**WHAT IS EXPECTED:** Report how many lines in the following entries contain "density". Nothing else should be given.
Segment Start: SOURCE MATERIAL
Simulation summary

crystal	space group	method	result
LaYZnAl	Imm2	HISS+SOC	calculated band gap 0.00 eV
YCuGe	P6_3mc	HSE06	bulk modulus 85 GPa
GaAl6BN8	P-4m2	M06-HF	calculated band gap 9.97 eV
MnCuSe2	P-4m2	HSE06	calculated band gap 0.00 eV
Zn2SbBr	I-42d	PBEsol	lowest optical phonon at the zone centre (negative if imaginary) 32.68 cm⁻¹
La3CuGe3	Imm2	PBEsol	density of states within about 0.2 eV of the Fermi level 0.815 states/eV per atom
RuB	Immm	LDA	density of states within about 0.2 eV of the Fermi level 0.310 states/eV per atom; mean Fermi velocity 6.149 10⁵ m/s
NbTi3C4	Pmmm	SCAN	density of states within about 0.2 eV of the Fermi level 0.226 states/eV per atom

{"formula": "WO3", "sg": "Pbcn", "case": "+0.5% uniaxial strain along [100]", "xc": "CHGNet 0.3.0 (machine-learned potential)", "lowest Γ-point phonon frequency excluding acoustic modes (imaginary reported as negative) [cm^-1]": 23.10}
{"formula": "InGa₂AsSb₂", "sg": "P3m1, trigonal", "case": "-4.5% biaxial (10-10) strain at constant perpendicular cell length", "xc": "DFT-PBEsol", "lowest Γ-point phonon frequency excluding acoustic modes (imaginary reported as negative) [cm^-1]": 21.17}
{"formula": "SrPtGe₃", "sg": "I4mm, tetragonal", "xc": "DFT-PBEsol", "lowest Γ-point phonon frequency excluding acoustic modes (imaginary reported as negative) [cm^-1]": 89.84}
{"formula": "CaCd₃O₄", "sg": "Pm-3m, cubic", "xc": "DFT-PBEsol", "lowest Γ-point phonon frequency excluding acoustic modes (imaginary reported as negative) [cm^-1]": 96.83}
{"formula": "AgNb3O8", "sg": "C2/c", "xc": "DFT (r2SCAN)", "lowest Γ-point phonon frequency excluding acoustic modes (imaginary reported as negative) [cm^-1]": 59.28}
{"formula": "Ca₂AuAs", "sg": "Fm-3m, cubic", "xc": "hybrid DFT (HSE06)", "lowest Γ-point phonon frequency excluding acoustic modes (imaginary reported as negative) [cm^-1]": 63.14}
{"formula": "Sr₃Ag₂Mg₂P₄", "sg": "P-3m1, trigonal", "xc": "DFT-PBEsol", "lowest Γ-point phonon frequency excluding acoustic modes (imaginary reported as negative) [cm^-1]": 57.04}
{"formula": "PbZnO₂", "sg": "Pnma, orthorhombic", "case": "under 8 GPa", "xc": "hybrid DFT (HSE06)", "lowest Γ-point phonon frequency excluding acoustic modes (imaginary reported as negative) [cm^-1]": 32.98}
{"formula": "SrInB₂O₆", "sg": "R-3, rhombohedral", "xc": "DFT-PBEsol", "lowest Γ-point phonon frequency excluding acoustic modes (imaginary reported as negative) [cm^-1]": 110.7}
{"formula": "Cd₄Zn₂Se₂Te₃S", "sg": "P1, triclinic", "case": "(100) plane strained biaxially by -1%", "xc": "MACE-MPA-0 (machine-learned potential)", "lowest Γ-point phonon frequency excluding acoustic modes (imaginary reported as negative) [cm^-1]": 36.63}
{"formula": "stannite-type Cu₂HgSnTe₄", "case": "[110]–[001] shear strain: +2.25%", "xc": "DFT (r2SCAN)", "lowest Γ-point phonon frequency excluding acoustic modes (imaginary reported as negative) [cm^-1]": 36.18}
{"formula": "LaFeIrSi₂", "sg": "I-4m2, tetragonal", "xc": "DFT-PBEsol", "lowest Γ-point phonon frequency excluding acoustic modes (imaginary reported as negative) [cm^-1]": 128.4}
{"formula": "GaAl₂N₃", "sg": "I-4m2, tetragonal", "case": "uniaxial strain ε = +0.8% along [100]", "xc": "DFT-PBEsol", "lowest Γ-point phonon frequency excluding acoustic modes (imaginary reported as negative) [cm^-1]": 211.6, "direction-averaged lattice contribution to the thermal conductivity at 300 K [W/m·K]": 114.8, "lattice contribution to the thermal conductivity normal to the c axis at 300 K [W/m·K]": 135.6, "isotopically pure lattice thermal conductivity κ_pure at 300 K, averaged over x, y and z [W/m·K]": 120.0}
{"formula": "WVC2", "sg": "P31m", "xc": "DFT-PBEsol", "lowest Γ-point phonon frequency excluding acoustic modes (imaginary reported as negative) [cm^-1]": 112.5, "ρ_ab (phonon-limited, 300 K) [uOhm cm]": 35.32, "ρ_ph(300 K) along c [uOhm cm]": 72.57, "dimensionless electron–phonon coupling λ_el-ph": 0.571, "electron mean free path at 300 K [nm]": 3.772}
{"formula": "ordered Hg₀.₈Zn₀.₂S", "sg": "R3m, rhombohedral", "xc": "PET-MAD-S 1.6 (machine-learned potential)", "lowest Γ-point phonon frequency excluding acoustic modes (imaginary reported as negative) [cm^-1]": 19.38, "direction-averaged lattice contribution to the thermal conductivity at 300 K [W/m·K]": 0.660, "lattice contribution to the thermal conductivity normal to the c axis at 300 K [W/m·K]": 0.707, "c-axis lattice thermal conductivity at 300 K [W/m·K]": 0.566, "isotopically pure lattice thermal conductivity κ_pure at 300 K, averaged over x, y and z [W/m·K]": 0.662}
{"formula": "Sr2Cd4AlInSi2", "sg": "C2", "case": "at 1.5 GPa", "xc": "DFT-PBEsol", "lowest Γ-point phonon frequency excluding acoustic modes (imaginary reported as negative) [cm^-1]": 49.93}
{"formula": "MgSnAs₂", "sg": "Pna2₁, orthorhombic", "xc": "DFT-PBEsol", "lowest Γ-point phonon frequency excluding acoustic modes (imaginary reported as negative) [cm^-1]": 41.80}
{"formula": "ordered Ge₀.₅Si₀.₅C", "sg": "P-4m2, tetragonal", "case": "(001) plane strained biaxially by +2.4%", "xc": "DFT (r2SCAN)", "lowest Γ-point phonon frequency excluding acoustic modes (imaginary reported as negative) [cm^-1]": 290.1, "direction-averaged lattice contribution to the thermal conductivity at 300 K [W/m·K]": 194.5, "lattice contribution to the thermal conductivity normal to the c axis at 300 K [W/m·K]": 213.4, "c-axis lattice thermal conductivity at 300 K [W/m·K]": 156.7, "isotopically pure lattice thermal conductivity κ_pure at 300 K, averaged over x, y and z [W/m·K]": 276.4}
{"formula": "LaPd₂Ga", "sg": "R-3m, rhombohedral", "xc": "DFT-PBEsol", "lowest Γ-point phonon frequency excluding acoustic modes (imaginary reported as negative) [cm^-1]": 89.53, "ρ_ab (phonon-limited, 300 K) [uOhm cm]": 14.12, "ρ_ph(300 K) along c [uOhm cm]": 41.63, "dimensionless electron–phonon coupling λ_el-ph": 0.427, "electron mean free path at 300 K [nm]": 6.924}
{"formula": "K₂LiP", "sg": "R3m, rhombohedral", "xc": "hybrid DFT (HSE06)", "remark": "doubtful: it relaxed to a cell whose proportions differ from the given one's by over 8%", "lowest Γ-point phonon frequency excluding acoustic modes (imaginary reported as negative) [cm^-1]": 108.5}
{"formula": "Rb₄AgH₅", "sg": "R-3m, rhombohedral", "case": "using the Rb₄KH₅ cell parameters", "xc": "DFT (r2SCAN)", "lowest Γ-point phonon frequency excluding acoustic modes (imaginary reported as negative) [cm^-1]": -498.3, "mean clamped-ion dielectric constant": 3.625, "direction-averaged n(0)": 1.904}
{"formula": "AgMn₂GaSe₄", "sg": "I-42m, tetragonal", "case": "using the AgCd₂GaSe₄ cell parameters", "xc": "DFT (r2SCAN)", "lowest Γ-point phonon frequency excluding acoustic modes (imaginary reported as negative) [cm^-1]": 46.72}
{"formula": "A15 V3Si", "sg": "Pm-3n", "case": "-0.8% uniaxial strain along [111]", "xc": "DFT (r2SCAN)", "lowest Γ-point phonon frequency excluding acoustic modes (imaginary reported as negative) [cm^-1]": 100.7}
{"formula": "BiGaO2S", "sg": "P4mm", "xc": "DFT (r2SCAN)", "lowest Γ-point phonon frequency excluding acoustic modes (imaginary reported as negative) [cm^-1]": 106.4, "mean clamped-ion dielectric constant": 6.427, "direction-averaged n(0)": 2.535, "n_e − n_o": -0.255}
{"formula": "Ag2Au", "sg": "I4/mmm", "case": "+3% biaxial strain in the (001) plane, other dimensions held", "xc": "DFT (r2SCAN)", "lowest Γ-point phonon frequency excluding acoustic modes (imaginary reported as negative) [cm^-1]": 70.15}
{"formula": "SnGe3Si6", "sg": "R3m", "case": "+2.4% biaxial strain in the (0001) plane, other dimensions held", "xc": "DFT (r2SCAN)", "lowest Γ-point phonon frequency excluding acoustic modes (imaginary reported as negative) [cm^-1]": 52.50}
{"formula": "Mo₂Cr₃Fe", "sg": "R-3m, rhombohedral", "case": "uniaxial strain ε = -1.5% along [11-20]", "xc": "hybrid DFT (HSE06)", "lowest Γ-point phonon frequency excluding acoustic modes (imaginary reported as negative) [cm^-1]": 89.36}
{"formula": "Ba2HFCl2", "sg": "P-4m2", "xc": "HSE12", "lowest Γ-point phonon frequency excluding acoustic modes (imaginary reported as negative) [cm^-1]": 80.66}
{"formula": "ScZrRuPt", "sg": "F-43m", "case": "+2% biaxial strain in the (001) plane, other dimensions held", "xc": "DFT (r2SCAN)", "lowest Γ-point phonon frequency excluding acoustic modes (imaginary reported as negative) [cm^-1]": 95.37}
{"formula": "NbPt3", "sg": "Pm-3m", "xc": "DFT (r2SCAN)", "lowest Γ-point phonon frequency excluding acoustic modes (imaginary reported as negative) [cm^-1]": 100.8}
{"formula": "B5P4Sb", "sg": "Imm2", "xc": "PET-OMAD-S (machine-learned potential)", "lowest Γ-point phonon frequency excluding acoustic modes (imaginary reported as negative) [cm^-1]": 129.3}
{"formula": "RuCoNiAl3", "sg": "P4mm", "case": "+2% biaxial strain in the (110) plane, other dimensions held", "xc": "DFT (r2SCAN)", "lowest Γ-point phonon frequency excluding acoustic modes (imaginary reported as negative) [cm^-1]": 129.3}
Segment End: SOURCE MATERIAL
**OUTPUT:** 3